_Problem details_
Below are records; reproduce exactly the lines from the first through the one containing "electron barrier: 0.49 eV".

(Collected data entries)
════════════════

# Approximate values from a learned model for possibly hypothetical materials (not simulated directly)

ruthenium(10-11)/monolayer hafnium disulfide junction
functional: ML-r2SCAN+rVV10 with HSE06 band edges
remark: this method failed a lab check
electron barrier: 0.49 eV

titanium(11-20)/monolayer bismuth oxybromide junction
functional: ML-r2SCAN+rVV10 with HSE06 band edges
remark: this method failed a lab check
electron barrier: -0.65 eV

vanadium ditelluride/monolayer phosphorene junction
functional: ML-r2SCAN+rVV10 with HSE06 band edges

════════════════

_Task answer_
# Approximate values from a learned model for possibly hypothetical materials (not simulated directly)

ruthenium(10-11)/monolayer hafnium disulfide junction
functional: ML-r2SCAN+rVV10 with HSE06 band edges
remark: this method failed a lab check
electron barrier: 0.49 eV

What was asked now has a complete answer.